Work task:
Only the lines with "electrons" in the entries below belong in the answer; please copy them.

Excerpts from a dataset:
************
## GaSF (Pnnm), sheet, 1 layer
r2SCAN+D3(BJ) results
effective mass of electrons: 0.36 mₑ

## VCu₃SSe₃ (R3m)
LDA results
effective mass of electrons: 1.50 mₑ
************
Solution to this task:
effective mass of electrons: 0.36 mₑ
effective mass of electrons: 1.50 mₑ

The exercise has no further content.